PROMPT:
Please quote exactly the lines below from the line containing "Ta 0.105 8.011 12.75" to the line containing "H 8.565 8.908 14.442", both lines included, and nothing else.

Collected data entries:
Relaxed structures from a DFT study of an adlayer of NH2 on Si-terminated TaSi2(10-12)

They can include metastable forms and reference structures, such as a clean host or a free molecule. Learned potentials proposed many of the starting structures, and made any amorphous part.

A slab (H36N18Si60Ta27), relaxed in rev-vdW-DF2 with the first 45 atoms held:
141
Lattice="14.3049 0 0 -4.6427 10.6756 0 0 0 25" pbc="T T F"
Si 10.787 1.638 6
Si 6.519 2.264 6.038
Si -0.298 5.197 6
Si 9.74 5.822 6.038
Si 2.923 8.755 6
Si -1.344 9.381 6.038
Si 13.721 0.529 6.488
Si 2.636 4.087 6.488
Si 5.857 7.646 6.488
Ta 8.317 0.564 6.88
Si 4.068 1.101 6.86
Ta 11.538 4.123 6.88
Si 7.289 4.66 6.86
Ta 0.454 7.681 6.88
Si 10.509 8.218 6.86
Ta 0.257 3.004 7.31
Ta 3.478 6.563 7.31
Ta 6.698 10.121 7.31
Ta 1.67 0.107 7.74
Ta 4.891 3.665 7.74
Ta 8.112 7.224 7.74
Si 9.069 3.049 7.759
Si -2.015 6.607 7.759
Si 1.205 10.166 7.759
Si 12.182 1.921 8.132
Si 1.098 5.48 8.132
Si 4.319 9.038 8.132
Si 6.761 2.045 8.581
Si 2.493 2.671 8.62
Si 9.981 5.604 8.581
Si 5.714 6.229 8.62
Si -1.103 9.162 8.581
Si 8.935 9.788 8.62
Si 9.695 0.936 9.069
Si -1.389 4.494 9.069
Si 1.831 8.053 9.069
Si 0.042 1.508 9.442
Si 3.263 5.067 9.442
Si 6.483 8.625 9.442
Ta 4.291 0.971 9.461
Ta 7.512 4.53 9.461
Ta 10.733 8.088 9.461
Ta 10.536 3.411 9.891
Ta -0.548 6.97 9.891
Ta 2.672 10.528 9.891
Ta 11.939 0.513 10.294
Ta 0.863 4.078 10.326
Ta 4.093 7.644 10.31
Si -2.789 10.547 10.331
Si 5.094 3.428 10.373
Si 8.334 7.009 10.357
Si 8.176 2.308 10.688
Si 11.398 5.882 10.685
Si 0.327 9.447 10.651
Si 2.718 2.373 11.171
Si 5.924 5.899 11.169
Si 1.709 6.62 11.229
Si 9.183 9.5 11.228
Si 12.766 3.069 11.282
Si 4.877 10.19 11.278
Si 5.652 1.321 11.643
Si 8.833 4.888 11.695
Si -2.271 8.5 11.789
Ta 0.243 1.36 12.041
Si 10.366 1.857 11.989
Ta 3.492 4.946 12.038
Si -0.743 5.444 11.992
Ta 6.686 8.537 12.027
Si 2.49 9.047 12.014
Ta 3.404 0.144 12.418
Ta 6.581 3.65 12.609
Ta 9.798 7.194 12.619
Ta 0.097 8.021 12.719
Si 12.261 0.176 12.841
Ta 7.874 0.982 12.83
Ta 11.132 4.582 12.831
Si 4.414 7.282 12.828
Si 1.256 3.658 12.854
Si 7.303 6.359 13.118
Si 3.976 2.761 13.337
Si -3.595 10.056 13.406
Si 9.162 3.104 13.595
Si 1.108 10.234 13.62
Si -1.906 6.762 13.652
Si -0.839 2.119 14.244
Si 2.379 5.705 14.215
Si 5.546 9.268 14.204
N 9.813 8.748 14.338
N 6.691 2.209 14.351
N 6.589 5.205 14.365
N 9.932 5.766 14.396
N 4.09 8.15 14.51
H 8.83 8.991 14.52
N -2.229 10.465 14.542
N 9.11 0.039 14.62
N 12.022 0.984 14.581
N 12.368 3.593 14.587
N 0.984 4.517 14.552
H 5.626 5.449 14.624
N 1.254 7.133 14.56
H 3.204 8.667 14.59
H 5.79 1.855 14.686
H 0.086 5.003 14.656
H 11.146 1.491 14.768
H 9.052 5.386 14.753
H 2.434 0.717 14.986
H 1.683 7.931 15.044
H 9.591 0.831 15.056
N 3.582 2.491 15.08
H -1.448 4.351 15.071
H -1.701 9.774 15.082
H 7.107 2.677 15.163
H 7.119 4.952 15.206
H 10.368 6.234 15.196
H 0.521 6.808 15.205
H 10.26 8.473 15.22
H 12.111 0.239 15.298
H 11.659 3.283 15.265
H 1.035 3.792 15.298
H 4.118 7.445 15.274
H 3.787 10.4 15.325
N 9.443 2.932 15.4
N 1.414 10.025 15.417
N -1.671 6.571 15.463
H 4.037 1.726 15.583
H 3.408 3.271 15.715
H 7.085 8.277 15.736
N 6.492 9.11 15.724
N 0.043 2.098 15.799
N 3.291 5.711 15.77
H 6.438 0.17 15.899
H 0.771 1.387 15.882
H 9.769 3.776 15.878
H 4.045 5.032 15.872
H 8.753 2.473 16.002
H -1.397 7.414 15.976
H 0.615 9.689 15.966
H -2.294 6.019 16.064
H 2.752 5.745 16.64
H 5.963 9.141 16.602
H -0.523 2.096 16.652

A slab (H36N18Si60Ta27), relaxed in rev-vdW-DF2 with the first 45 atoms held:
141
Lattice="14.3049 0 0 -4.6427 10.6756 0 0 0 25" pbc="T T F"
Si 10.787 1.638 6
Si 6.519 2.264 6.038
Si -0.298 5.197 6
Si 9.74 5.822 6.038
Si 2.923 8.755 6
Si -1.344 9.381 6.038
Si 13.721 0.529 6.488
Si 2.636 4.087 6.488
Si 5.857 7.646 6.488
Ta 8.317 0.564 6.88
Si 4.068 1.101 6.86
Ta 11.538 4.123 6.88
Si 7.289 4.66 6.86
Ta 0.454 7.681 6.88
Si 10.509 8.218 6.86
Ta 0.257 3.004 7.31
Ta 3.478 6.563 7.31
Ta 6.698 10.121 7.31
Ta 1.67 0.107 7.74
Ta 4.891 3.665 7.74
Ta 8.112 7.224 7.74
Si 9.069 3.049 7.759
Si -2.015 6.607 7.759
Si 1.205 10.166 7.759
Si 12.182 1.921 8.132
Si 1.098 5.48 8.132
Si 4.319 9.038 8.132
Si 6.761 2.045 8.581
Si 2.493 2.671 8.62
Si 9.981 5.604 8.581
Si 5.714 6.229 8.62
Si -1.103 9.162 8.581
Si 8.935 9.788 8.62
Si 9.695 0.936 9.069
Si -1.389 4.494 9.069
Si 1.831 8.053 9.069
Si 0.042 1.508 9.442
Si 3.263 5.067 9.442
Si 6.483 8.625 9.442
Ta 4.291 0.971 9.461
Ta 7.512 4.53 9.461
Ta 10.733 8.088 9.461
Ta 10.536 3.411 9.891
Ta -0.548 6.97 9.891
Ta 2.672 10.528 9.891
Ta 11.942 0.511 10.285
Ta 0.866 4.079 10.302
Ta 4.094 7.641 10.295
Si 5.111 3.44 10.358
Si 8.332 7.008 10.361
Si -2.782 10.549 10.369
Si 8.177 2.306 10.695
Si 11.406 5.881 10.692
Si 0.32 9.451 10.683
Si 2.702 2.36 11.182
Si 5.925 5.91 11.177
Si 1.688 6.639 11.228
Si 9.171 9.497 11.201
Si 12.768 3.06 11.281
Si 4.886 10.192 11.264
Si 5.624 1.316 11.69
Si 8.856 4.894 11.682
Si -2.226 8.492 11.727
Si 10.376 1.862 11.998
Ta 3.468 4.986 12.005
Si -0.728 5.444 12.002
Ta 6.672 8.529 12.024
Si 2.513 9.04 12.035
Ta 0.258 1.351 12.06
Ta 3.376 0.185 12.584
Ta 6.597 3.653 12.628
Ta 9.802 7.213 12.628
Si 12.241 0.191 12.832
Ta 7.88 0.964 12.829
Si 1.166 3.725 12.824
Ta 11.144 4.574 12.828
Si 4.369 7.321 12.827
Ta 0.105 8.011 12.75
Si 4.14 2.856 13.095
Si 7.305 6.357 13.12
Si -3.743 9.899 13.366
Si 9.159 3.102 13.597
Si 1.15 10.19 13.648
Si -1.89 6.726 13.693
Si -0.826 2.105 14.241
Si 2.394 5.672 14.206
Si 5.575 9.239 14.222
N 3.458 1.753 14.361
N 6.721 2.202 14.39
N 6.589 5.22 14.379
N 9.945 5.757 14.391
N 9.568 8.712 14.36
H 8.565 8.908 14.442
N -2.276 9.901 14.466
N 9.128 0.011 14.608
N 12.048 0.964 14.594
N 12.388 3.566 14.59
N 0.965 4.526 14.56
N 1.304 7.114 14.59
N 4.144 8.098 14.572
H 2.502 1.981 14.662
H 0.088 5.032 14.745
H 9.058 5.382 14.74
H 5.635 5.465 14.673
H -1.844 8.993 14.688
H 11.177 1.47 14.81
H 5.852 1.82 14.772
H 3.264 8.599 14.751
H 9.614 0.811 15.02
H 1.733 7.926 15.046
H -1.438 4.342 15.056
H 4.012 1.436 15.162
H 7.173 2.664 15.185
H 7.139 4.965 15.207
H 10.376 6.225 15.195
H 12.148 0.205 15.297
H 11.675 3.262 15.267
H 1.054 3.786 15.285
H 0.59 6.798 15.259
H 4.24 7.35 15.287
H 9.965 8.472 15.274
H 3.814 10.39 15.33
H -2.269 10.498 15.297
N 9.477 2.913 15.399
N -1.63 6.428 15.503
N 1.453 10.004 15.45
N 3.36 5.546 15.723
N 0.109 2.05 15.786
H 3.908 4.682 15.758
H 7.059 8.268 15.836
N 6.512 9.129 15.759
H 6.512 0.127 15.942
H 0.62 1.17 15.895
H 9.787 3.766 15.874
H 8.804 2.442 16.011
H 0.652 9.679 16.004
H -2.295 5.892 16.074
H -1.336 7.238 16.057
H -0.436 2.198 16.643
H 2.832 5.618 16.6
H 5.966 9.23 16.622

A slab (H36N18Si60Ta27), relaxed in rev-vdW-DF2 with the first 45 atoms held:
141
Lattice="14.3049 0 0 -4.6427 10.6756 0 0 0 25" pbc="T T F"
Si 10.787 1.638 6
Si 6.519 2.264 6.038
Si -0.298 5.197 6
Si 9.74 5.822 6.038
Si 2.923 8.755 6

SOLUTION FOR THIS EXERCISE:
Ta 0.105 8.011 12.75
Si 4.14 2.856 13.095
Si 7.305 6.357 13.12
Si -3.743 9.899 13.366
Si 9.159 3.102 13.597
Si 1.15 10.19 13.648
Si -1.89 6.726 13.693
Si -0.826 2.105 14.241
Si 2.394 5.672 14.206
Si 5.575 9.239 14.222
N 3.458 1.753 14.361
N 6.721 2.202 14.39
N 6.589 5.22 14.379
N 9.945 5.757 14.391
N 9.568 8.712 14.36
H 8.565 8.908 14.442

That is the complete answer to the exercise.